--- Exercise instructions ---
Report back every line in the data that includes the string "Immm".

Saved entries
{"compound": "Y3TiZn8", "space_group": "R3m", "method": "ML-r²SCAN", "reflectance R(λ_dip) [%]": 43.8}
{"compound": "Sc4SnSb3", "space_group": "Pm-3m, no. 221", "method": "ML-r²SCAN", "reflectance R(λ_dip) [%]": 39.2}
{"compound": "Sc6Ag3Bi12W2Au9", "space_group": "P-4m2, no. 115", "method": "ML-r2SCAN+rVV10", "reflectance R(λ_dip) [%]": 52.6}
{"compound": "Mn2Pd3Al", "space_group": "P2/m", "method": "ML-r²SCAN", "reflectance R(λ_dip) [%]": 52.4}
{"compound": "SrY(BiO3)2", "space_group": "R-3, no. 148", "method": "ML-r²SCAN", "reflectance R(λ_dip) [%]": 12.2}
{"compound": "Co4H5Si", "space_group": "C2/m, no. 12", "method": "ML-r²SCAN", "reflectance R(λ_dip) [%]": 38.5}
{"compound": "Ru3PdZn4", "space_group": "Pmmm, no. 47", "method": "ML-r²SCAN", "reflectance R(λ_dip) [%]": 48.6}
{"compound": "Zr6MgS2", "space_group": "P63mc", "method": "ML-r²SCAN", "reflectance R(λ_dip) [%]": 48.5}
{"compound": "Nb4Zn2IrRh3", "space_group": "C2/m, no. 12", "method": "ML-r²SCAN", "reflectance R(λ_dip) [%]": 55.5}
{"compound": "PdGeSi", "space_group": "Pca21", "method": "ML-r²SCAN", "reflectance R(λ_dip) [%]": 53.0}
{"compound": "La2ZnIn2N2", "space_group": "R-3m, no. 166", "method": "ML-r²SCAN", "reflectance R(λ_dip) [%]": 41.9}
{"compound": "YNb3Hf2C6", "space_group": "Imm2, no. 44", "method": "ML-r²SCAN", "reflectance R(λ_dip) [%]": 36.1}
{"compound": "Au2MnN", "space_group": "P4/mmm, no. 123", "method": "ML-r²SCAN", "reflectance R(λ_dip) [%]": 40.1}
{"compound": "TiMo2Ge6", "space_group": "C222, no. 21", "method": "ML-r²SCAN", "reflectance R(λ_dip) [%]": 52.3}
{"compound": "ZrTi2Se6", "space_group": "P-31m, no. 162", "method": "ML-r2SCAN+rVV10", "reflectance R(λ_dip) [%]": 23.3}
{"compound": "Cu3SeS", "space_group": "P21/m", "method": "ML-r2SCAN+rVV10", "reflectance R(λ_dip) [%]": 9.2}
{"compound": "SrPdPtAl2", "space_group": "I-4m2", "method": "ML-r²SCAN", "reflectance R(λ_dip) [%]": 45.5}
{"compound": "ordered Sr0.5Ca0.5GaZn", "space_group": "P-3m1, no. 164", "method": "ML-r²SCAN", "reflectance R(λ_dip) [%]": 41.1}
{"compound": "RbGa4", "space_group": "I4/mmm, no. 139", "method": "ML-r²SCAN", "reflectance R(λ_dip) [%]": 53.3}
{"compound": "Zr4SbPS2", "space_group": "P2/m, no. 10", "method": "ML-r²SCAN", "reflectance R(λ_dip) [%]": 40.0}
{"compound": "Pd3Cu2Zn3", "space_group": "Immm", "method": "ML-r²SCAN", "reflectance R(λ_dip) [%]": 49.2}
{"compound": "ScHfIn", "space_group": "P6_3/mmc, no. 194", "method": "ML-r²SCAN", "reflectance R(λ_dip) [%]": 42.6}
{"compound": "Au4NiPt3", "space_group": "Pmmm", "method": "ML-r²SCAN", "reflectance R(λ_dip) [%]": 56.1}
{"compound": "NiPbGe", "space_group": "Cmcm", "method": "ML-r²SCAN", "reflectance R(λ_dip) [%]": 54.7}
{"compound": "Np2Pt2Bi", "space_group": "P4/mbm, no. 127", "method": "ML-r²SCAN", "reflectance R(λ_dip) [%]": 45.3}
{"compound": "Sc2AgIn4Ga3", "space_group": "F-43m", "method": "ML-r²SCAN", "reflectance R(λ_dip) [%]": 61.3}
{"compound": "Sr3PtP4", "space_group": "Immm, no. 71", "method": "ML-r²SCAN", "reflectance R(λ_dip) [%]": 29.9}
{"compound": "Ti6Al2V15CuC12", "space_group": "P-6m2, no. 187", "method": "ML-r²SCAN", "reflectance R(λ_dip) [%]": 47.2}
{"compound": "Ca2ScMn3", "space_group": "Cmmm, no. 65", "method": "ML-r²SCAN", "reflectance R(λ_dip) [%]": 41.9}
{"compound": "V2W3Al", "space_group": "C2/m, no. 12", "method": "ML-r²SCAN", "reflectance R(λ_dip) [%]": 51.6}
{"compound": "LaCuZnSi2", "space_group": "I-4m2", "method": "ML-r²SCAN", "reflectance R(λ_dip) [%]": 48.3}
{"compound": "Y6Ni2Pd", "space_group": "Immm, no. 71", "method": "ML-r²SCAN", "reflectance R(λ_dip) [%]": 50.0}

--- Answer ---
{"compound": "Pd3Cu2Zn3", "space_group": "Immm", "method": "ML-r²SCAN", "reflectance R(λ_dip) [%]": 49.2}
{"compound": "Sr3PtP4", "space_group": "Immm, no. 71", "method": "ML-r²SCAN", "reflectance R(λ_dip) [%]": 29.9}
{"compound": "Y6Ni2Pd", "space_group": "Immm, no. 71", "method": "ML-r²SCAN", "reflectance R(λ_dip) [%]": 50.0}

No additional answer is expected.